■ **About this exercise**
Identify all lines of the data containing the string "gives" and copy them.

---------- Information

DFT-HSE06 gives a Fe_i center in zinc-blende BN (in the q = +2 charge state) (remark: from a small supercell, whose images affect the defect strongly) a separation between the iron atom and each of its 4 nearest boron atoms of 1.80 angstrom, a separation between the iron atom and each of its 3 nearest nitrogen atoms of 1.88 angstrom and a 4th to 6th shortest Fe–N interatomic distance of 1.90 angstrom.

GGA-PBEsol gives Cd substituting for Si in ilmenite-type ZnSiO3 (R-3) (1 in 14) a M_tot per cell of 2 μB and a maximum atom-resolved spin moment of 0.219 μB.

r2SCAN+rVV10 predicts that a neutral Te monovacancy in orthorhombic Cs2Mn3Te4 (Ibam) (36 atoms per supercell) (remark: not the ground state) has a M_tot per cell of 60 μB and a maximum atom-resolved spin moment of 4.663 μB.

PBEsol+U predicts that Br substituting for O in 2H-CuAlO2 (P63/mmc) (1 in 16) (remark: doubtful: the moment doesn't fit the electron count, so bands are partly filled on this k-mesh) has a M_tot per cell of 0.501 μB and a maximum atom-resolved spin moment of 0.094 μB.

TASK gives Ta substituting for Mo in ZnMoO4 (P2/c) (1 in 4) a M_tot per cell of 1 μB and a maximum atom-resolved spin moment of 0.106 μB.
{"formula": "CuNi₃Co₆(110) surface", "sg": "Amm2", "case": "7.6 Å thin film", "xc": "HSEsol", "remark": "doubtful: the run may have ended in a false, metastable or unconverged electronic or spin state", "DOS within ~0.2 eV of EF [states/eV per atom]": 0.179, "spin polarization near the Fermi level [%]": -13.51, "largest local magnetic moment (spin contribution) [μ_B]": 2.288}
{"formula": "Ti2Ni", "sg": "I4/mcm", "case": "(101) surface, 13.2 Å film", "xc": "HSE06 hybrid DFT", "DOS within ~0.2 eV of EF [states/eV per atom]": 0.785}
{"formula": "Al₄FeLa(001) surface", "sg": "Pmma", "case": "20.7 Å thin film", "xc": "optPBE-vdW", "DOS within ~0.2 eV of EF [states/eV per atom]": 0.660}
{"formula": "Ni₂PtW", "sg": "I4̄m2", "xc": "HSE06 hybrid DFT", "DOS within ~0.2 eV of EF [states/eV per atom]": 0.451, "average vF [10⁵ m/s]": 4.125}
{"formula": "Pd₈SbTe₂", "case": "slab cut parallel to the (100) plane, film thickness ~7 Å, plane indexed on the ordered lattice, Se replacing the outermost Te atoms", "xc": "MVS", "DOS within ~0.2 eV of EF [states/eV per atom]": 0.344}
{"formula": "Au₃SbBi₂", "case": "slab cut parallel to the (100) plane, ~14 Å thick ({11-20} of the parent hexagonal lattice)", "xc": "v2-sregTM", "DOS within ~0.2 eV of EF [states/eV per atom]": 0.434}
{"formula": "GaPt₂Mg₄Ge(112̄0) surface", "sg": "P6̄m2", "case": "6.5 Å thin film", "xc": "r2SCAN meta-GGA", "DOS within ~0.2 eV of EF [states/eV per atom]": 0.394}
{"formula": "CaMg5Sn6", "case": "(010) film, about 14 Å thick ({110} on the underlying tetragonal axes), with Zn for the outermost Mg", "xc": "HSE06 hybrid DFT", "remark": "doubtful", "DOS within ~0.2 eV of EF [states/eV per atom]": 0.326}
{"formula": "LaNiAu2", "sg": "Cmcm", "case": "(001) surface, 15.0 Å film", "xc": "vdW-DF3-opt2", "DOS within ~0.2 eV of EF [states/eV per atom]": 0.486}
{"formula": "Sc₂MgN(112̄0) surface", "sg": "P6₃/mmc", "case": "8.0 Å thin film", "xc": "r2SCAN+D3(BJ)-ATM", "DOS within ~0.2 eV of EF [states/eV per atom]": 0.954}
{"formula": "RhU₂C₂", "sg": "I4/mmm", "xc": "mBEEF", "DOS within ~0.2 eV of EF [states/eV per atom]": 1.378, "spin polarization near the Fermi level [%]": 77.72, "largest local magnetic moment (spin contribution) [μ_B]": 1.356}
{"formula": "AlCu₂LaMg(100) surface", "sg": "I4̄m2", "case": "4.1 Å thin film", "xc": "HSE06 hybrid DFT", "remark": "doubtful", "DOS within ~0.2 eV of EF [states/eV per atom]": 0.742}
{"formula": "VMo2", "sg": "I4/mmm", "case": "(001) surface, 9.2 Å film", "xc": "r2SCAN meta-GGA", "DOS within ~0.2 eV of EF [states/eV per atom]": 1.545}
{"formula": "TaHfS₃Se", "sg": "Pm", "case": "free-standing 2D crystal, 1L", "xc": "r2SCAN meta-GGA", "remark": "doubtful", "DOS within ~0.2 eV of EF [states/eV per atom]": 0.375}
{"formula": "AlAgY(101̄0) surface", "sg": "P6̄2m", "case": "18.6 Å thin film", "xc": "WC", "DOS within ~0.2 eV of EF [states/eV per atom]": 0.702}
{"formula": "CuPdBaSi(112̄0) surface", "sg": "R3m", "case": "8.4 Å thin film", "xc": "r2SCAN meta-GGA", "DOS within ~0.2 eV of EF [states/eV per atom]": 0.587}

--------------------

■ **The answer**
DFT-HSE06 gives a Fe_i center in zinc-blende BN (in the q = +2 charge state) (remark: from a small supercell, whose images affect the defect strongly) a separation between the iron atom and each of its 4 nearest boron atoms of 1.80 angstrom, a separation between the iron atom and each of its 3 nearest nitrogen atoms of 1.88 angstrom and a 4th to 6th shortest Fe–N interatomic distance of 1.90 angstrom.
GGA-PBEsol gives Cd substituting for Si in ilmenite-type ZnSiO3 (R-3) (1 in 14) a M_tot per cell of 2 μB and a maximum atom-resolved spin moment of 0.219 μB.
TASK gives Ta substituting for Mo in ZnMoO4 (P2/c) (1 in 4) a M_tot per cell of 1 μB and a maximum atom-resolved spin moment of 0.106 μB.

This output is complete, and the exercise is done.